**What you will do:**
Return each line of the records below in which the string "contact" turns up.

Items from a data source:
----
ML-r²SCAN gives glassy Si0.56Ba0.29Al0.15O0.7N0.62 (remark: a learned potential made the glass) a static dielectric constant of 10.5. ML-r²SCAN predicts that amorphous B45Ge27Sn22S6 oxide (remark: a learned potential made the glass) has a static dielectric constant of 6.37. ML-r²SCAN gives glassy B2O3-Lu2O3-P2O5 (molar ratio 45:36:19) (remark: a learned potential made the glass) a static dielectric constant of 7.46. ML-r²SCAN predicts that glassy Ta2O5-HfO2-WO3 (molar ratio 41.8:32.6:25.5) (remark: a learned potential made the glass) has a static dielectric constant of 16.1. ML-r²SCAN predicts that amorphous Y72K28 oxide (remark: a learned potential made the glass) has a static dielectric constant of 15.1. ML-r²SCAN gives glassy Ge43Se32Te20Sb5 (remark: a learned potential made the glass) a static dielectric constant of 25.2. ML-r²SCAN gives glassy Zr0.76P0.24O1.17N0.63 (remark: a learned potential made the glass) a static dielectric constant of 21.8. ML-r²SCAN predicts that amorphous Hf49Nb34Ta17 oxide (remark: a learned potential made the glass) has a static dielectric constant of 19.6. ML-r²SCAN predicts that glassy HfO2-SiO2-Al2O3 (molar ratio 51:44.8:4.2) (remark: a learned potential made the glass) has a static dielectric constant of 9.8. ML-r²SCAN gives glassy Ta2O5-TiO2-Nb2O5 (molar ratio 34.8:48.5:16.7) (remark: a learned potential made the glass) a static dielectric constant of 22.9. ML-r²SCAN predicts that glassy B2O3-Ta2O5 (molar ratio 66:34) (remark: a learned potential made the glass) has a static dielectric constant of 8.4. ML-r²SCAN gives glassy TeO2-SiO2-Ta2O5 (molar ratio 76.1:22.3:1.5) (remark: a learned potential made the glass) a static dielectric constant of 16.9. ML-r²SCAN predicts that glassy Ga2O3-SnO2 (molar ratio 38.9:61.1) (remark: a learned potential made the glass) has a static dielectric constant of 13.2. ML-r²SCAN gives glassy Te47Al42Se11 (remark: a learned potential made the glass) a static dielectric constant of 11.5. ML-r²SCAN predicts that glassy Se64Sb20Ge16 (remark: a learned potential made the glass) has a static dielectric constant of 14.2. ML-r²SCAN predicts that glassy SiO2-B2O3-ZrO2 (molar ratio 63.5:19.8:16.8) (remark: a learned potential made the glass) has a static dielectric constant of 4.97. ML-r²SCAN gives glassy HfO2-Al2O3-TiO2 (molar ratio 80.2:7:12.8) (remark: a learned potential made the glass) a static dielectric constant of 18.8. ML-r²SCAN gives glassy Se39S23Ge22As16 (remark: a learned potential made the glass) a static dielectric constant of 8.2. ML-r²SCAN gives amorphous Si56P29Y15 oxide (remark: a learned potential made the glass) a static dielectric constant of 5.34. ML-r²SCAN predicts that glassy In2O3-ZnO-Sc2O3 (molar ratio 50.4:45:4.7) (remark: a learned potential made the glass) has a static dielectric constant of 15.5. ML-r²SCAN predicts that non-crystalline Ta44As35La21 (remark: a learned potential made the glass) has a static dielectric constant of 19.8. ML-r²SCAN gives glassy Al2O3-SrO-HfO2-La2O3 (molar ratio 32.6:30.6:30.6:6.2) (remark: a learned potential made the glass) a static dielectric constant of 12.8. ML-r²SCAN predicts that glassy Se52Ge36Si12 (remark: a learned potential made the glass) has a static dielectric constant of 15.0. ML-r²SCAN gives amorphous Si31Mo43H26 at 2.895 g/cm³ (remark: a learned potential made the glass) a static dielectric constant of 16.7. ML-r²SCAN gives amorphous Sb43Ge33S24 (remark: a learned potential made the glass) a static dielectric constant of 30.5. ML-r²SCAN gives glassy Al2O3-TiO2-SiO2 (molar ratio 63.9:27.9:8.2) (remark: a learned potential made the glass) a static dielectric constant of 10.6. ML-r²SCAN gives amorphous Si68Fe27La5 oxide (remark: a learned potential made the glass) a static dielectric constant of 6.01. ML-r²SCAN gives glassy Si0.58Al0.35Ti0.07O0.73N0.73 (remark: a learned potential made the glass) a static dielectric constant of 8.6. ML-r²SCAN predicts that glassy SiO2-MgO-Y2O3 (molar ratio 66:29.3:4.7) (remark: a learned potential made the glass) has a static dielectric constant of 6.67. ML-r²SCAN gives glassy N82Ge18 (remark: a learned potential made the glass) a static dielectric constant of 6.30. ML-r²SCAN gives glassy Si0.66Al0.18La0.16O1.26N0.38 (remark: a learned potential made the glass) a static dielectric constant of 9.0. ML-r²SCAN gives glassy Si67H22Sc11 (ρ = 1.937 g/cm³) (remark: a learned potential made the glass) a static dielectric constant of 13.4.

Values estimated by a neural network for real and hypothetical materials (not calculations):

Q: What does ML-r2SCAN+rVV10 with HSE06 band edges give for antifluorite-structured Li₂O(110) covered by Cu(001)?
A: The Schottky barrier Φn is 3.50 eV.

Q: What does ML-r2SCAN, quasi-harmonic to first order give for Mg1 O4 Sc2 (Cmc2₁, no. 36)?
A: The r2SCAN-calculated average linear thermal expansivity at T = 300 K is 9.7 10⁻⁶/K.

Task: estimate the ML-r2SCAN result for Mg3 O19 Ta7 (P6₃/m, no. 176).
Answer: high-frequency dielectric constant ε∞ (r2SCAN) 6.86

Q: What does ML-r2SCAN give for Mg1 O4 Y2 (Pnma, no. 62)?
A: The low-frequency dielectric constant is 16.6.

Q: What does ML-r2SCAN with hybrid band edges give for the a-Lu₂Zn₂Se₅/Si insulator-semiconductor interface (remark: a learned potential made the glass; this method failed a lab check)?
A: The conduction band offset (insulator relative to the semiconductor) is 1.10 eV.

Task: estimate the ML-r2SCAN with HSE06 band edges result for Hf-site Sn in Hf1 O6 Se1 Ti1 (P1̄, no. 2) (remark: further charges may be stable).
Answer: transition level ε(0/-) measured from the VBM 3.24 eV

Q: What does ML-r2SCAN give for CoRh3Ge8 (P42/n)?
A: The elastic shear modulus is 51 GPa.

Task: estimate the ML-r2SCAN+rVV10 with HSE06 band edges result for F-43m AlP(100) on P42/nmc Zn3P2(001).
Answer: valence band lineup (film measured from the substrate) -1.17 eV

Task: estimate the ML-r2SCAN+rVV10 with HSE06 band edges result for P-3m1 ZrTe2(0001) on Pmn21 Ag3PS4(010) (remark: this method failed a lab check).
Answer: Schottky barrier Φn 1.49 eV

Task: estimate the ML-r2SCAN result for Ni2 Sn2 Th1 (P4̄m2, no. 115).
Answer: enthalpy of formation -0.48 eV/atom

Task: estimate the ML-r2SCAN+rVV10 result for Ca₀.₆₇Mg₀.₃₃O glass (remark: a learned potential made the glass).
Answer: per-atom formation energy -2.92 eV/atom

Task: estimate the ML-r2SCAN result for lithium monophosphide (P2₁/c, no. 14).
Answer: enthalpy of formation -0.60 eV/atom

Q: What does ML-HSE06 give for Mo-site Re in In1 Li1 Mo3 O8 (P3m1, no. 156) (remark: further charges may be stable)?
A: The transition level ε(+/0) measured from the VBM is 1.31 eV.

Task: estimate the ML-r2SCAN+rVV10 result for Hg1 Mg2 Se3 (Cmc2₁, no. 36).
Answer: estimated energy gap 1.83 eV

Task: estimate the ML-r2SCAN result for Ni3 Pr2(001) surface (Cmce, no. 64).
Answer: surface energy γ 1.13 J/m^2

Q: What does ML-r2SCAN give for SrZr(BO3)2 (R-3)?
A: The high-frequency dielectric constant ε∞ (r2SCAN) is 3.20.

Task: estimate the ML-r2SCAN+rVV10 result for CoCN₄H₄ (P1̄, no. 2).
Answer: bulk elastic modulus 26.9 GPa

Q: What does ML-r2SCAN+rVV10 give for zircon-structured HfSiO₄(100) covered by La(111) (remark: this method failed a lab check)?
A: The ideal work of separation is 1.33 J/m^2.

Task: estimate the ML-HSE06 result for silicon nitride imide (Cmc2₁, no. 36).
Answer: enthalpy of formation -1.03 eV/atom

Q: What does ML-r2SCAN give for S8 Sc4 Sn1 (R3̄m, no. 166)?
A: The estimated energy gap is 0.17 eV.

Q: What does ML-r2SCAN with HSE06's shift give for amorphous Si29Ge7Te41Se23 (remark: a learned potential made the glass; this method failed a lab check)?
A: The estimated Tauc band gap is 1.31 eV.

Q: What does ML-r2SCAN+rVV10 give for Br17 Cd3 Li4 Rb3 Sr2(102) surface (Pnma, no. 62)?
A: The surface energy γ is 0.32 J/m^2.

Task: estimate the ML-r2SCAN+rVV10 result for P21/c La2SiO5(010) on P63/mmc V2AlC(0001) (remark: this method failed a lab check).
Answer: ideal work of separation 1.81 J/m^2

Q: What does ML-r2SCAN give for Cd1 Mg31 O32 (C2, no. 5)?
A: The high-frequency dielectric constant ε∞ (r2SCAN) is 3.07.

Task: estimate the ML-r2SCAN result for Au3 Cu11 (Cm, no. 8).
Answer: bulk elastic modulus 159 GPa

Task: estimate the ML-r2SCAN result for Ca3 In1 N3 (P2₁/c, no. 14).
Answer: ε_inf 6.11

Task: estimate the ML model of a dielectric-dependent hybrid + spin-orbit coupling result for a β-AlGaO₃/β-Al₀.₂₅In₀.₂₅Ga₁.₅O₃ heterostructure on β-AlIn₀.₂₅Ga₀.₇₅O₃(2̄01) (remark: this method failed a lab check).
Answer: valence band lineup (first layer measured from the second layer) -0.33 eV

Q: What does ML-HSE06 give for Zn3Ta2O8 (R-3m)?
A: The ε_inf is 3.60.

Task: estimate the ML-HSE06 result for Cu2 O5 Y2 (Pna2₁, no. 33).
Answer: ε_inf 4.04

Q: What does ML-r2SCAN+rVV10 on a learned potential's paths give for interstitial P (Pᵢ) diffusion in Al4 Be1 P4 Se1 (Pmn2₁, no. 31) (ion charge: 2, path: the easiest)?
A: The barrier height for migration is 0.98 eV.

Q: What does ML-r2SCAN give for amorphous Sn47In25Nb17Si11 oxide (remark: a learned potential made the glass)?
A: The static relative permittivity is 14.8.

Q: What does ML-r2SCAN give for Cd9 S2 Se5 Te2 (Pmn2₁, no. 31)?
A: The elastic shear modulus is 15.1 GPa.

TaSn2/InAlP2(001) contact by ML-DFT (r2SCAN) → specific interface energy γi 0.78 J m⁻²
Ta2Si/β-Ga2O3(100) contact by ML-DFT (r2SCAN) → specific interface energy γi 0.40 J m⁻²
PtSn4/Si(111) contact by ML-DFT (r2SCAN) → specific interface energy γi 0.58 J m⁻²
Ag/GaN(000-1) contact by ML-DFT (r2SCAN) → specific interface energy γi 1.67 J m⁻²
----
**Your response:**
TaSn2/InAlP2(001) contact by ML-DFT (r2SCAN) → specific interface energy γi 0.78 J m⁻²
Ta2Si/β-Ga2O3(100) contact by ML-DFT (r2SCAN) → specific interface energy γi 0.40 J m⁻²
PtSn4/Si(111) contact by ML-DFT (r2SCAN) → specific interface energy γi 0.58 J m⁻²
Ag/GaN(000-1) contact by ML-DFT (r2SCAN) → specific interface energy γi 1.67 J m⁻²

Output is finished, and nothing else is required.